- **What to work on**
Below are the records; copy out every line that holds the word "Pnma".

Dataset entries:
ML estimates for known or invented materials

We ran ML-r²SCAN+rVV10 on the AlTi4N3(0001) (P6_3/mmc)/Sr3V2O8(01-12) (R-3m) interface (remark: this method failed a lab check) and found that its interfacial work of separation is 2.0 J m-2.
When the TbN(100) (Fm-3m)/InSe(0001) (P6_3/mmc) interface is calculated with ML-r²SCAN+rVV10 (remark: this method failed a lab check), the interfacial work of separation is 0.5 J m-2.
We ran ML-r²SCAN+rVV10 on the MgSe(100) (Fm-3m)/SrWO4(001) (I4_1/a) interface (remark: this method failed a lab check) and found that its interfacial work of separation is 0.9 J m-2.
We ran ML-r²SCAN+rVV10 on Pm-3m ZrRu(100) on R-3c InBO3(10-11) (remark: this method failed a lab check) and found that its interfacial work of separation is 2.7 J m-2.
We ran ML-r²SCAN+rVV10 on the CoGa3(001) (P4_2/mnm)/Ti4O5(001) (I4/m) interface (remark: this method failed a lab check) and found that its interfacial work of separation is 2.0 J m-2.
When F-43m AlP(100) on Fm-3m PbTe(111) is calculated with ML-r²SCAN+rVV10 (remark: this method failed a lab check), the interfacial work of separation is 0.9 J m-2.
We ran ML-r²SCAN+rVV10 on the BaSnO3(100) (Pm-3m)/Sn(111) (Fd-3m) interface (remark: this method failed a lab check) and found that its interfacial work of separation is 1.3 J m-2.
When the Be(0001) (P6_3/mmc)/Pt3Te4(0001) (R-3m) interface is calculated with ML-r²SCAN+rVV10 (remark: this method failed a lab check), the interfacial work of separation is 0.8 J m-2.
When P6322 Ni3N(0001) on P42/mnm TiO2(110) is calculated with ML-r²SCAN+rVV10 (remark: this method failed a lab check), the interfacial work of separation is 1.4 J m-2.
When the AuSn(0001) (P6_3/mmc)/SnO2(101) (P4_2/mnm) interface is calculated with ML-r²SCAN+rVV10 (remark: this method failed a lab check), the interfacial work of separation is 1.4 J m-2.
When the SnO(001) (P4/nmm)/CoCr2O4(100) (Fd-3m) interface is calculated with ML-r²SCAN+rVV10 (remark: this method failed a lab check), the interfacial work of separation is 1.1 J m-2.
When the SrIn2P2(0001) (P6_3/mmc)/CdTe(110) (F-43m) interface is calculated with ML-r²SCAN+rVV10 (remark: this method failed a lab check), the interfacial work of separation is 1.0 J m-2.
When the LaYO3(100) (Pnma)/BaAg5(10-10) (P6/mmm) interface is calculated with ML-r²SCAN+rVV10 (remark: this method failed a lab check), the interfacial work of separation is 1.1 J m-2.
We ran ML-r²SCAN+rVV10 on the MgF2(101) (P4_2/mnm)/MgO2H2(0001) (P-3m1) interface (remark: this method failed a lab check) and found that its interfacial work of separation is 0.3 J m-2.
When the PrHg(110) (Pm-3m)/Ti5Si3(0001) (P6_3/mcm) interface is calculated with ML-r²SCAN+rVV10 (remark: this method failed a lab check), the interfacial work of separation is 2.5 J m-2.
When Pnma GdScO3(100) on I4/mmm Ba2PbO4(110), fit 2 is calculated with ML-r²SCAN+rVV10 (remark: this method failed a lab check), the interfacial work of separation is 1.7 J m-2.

- **Result**
When the LaYO3(100) (Pnma)/BaAg5(10-10) (P6/mmm) interface is calculated with ML-r²SCAN+rVV10 (remark: this method failed a lab check), the interfacial work of separation is 1.1 J m-2.
When Pnma GdScO3(100) on I4/mmm Ba2PbO4(110), fit 2 is calculated with ML-r²SCAN+rVV10 (remark: this method failed a lab check), the interfacial work of separation is 1.7 J m-2.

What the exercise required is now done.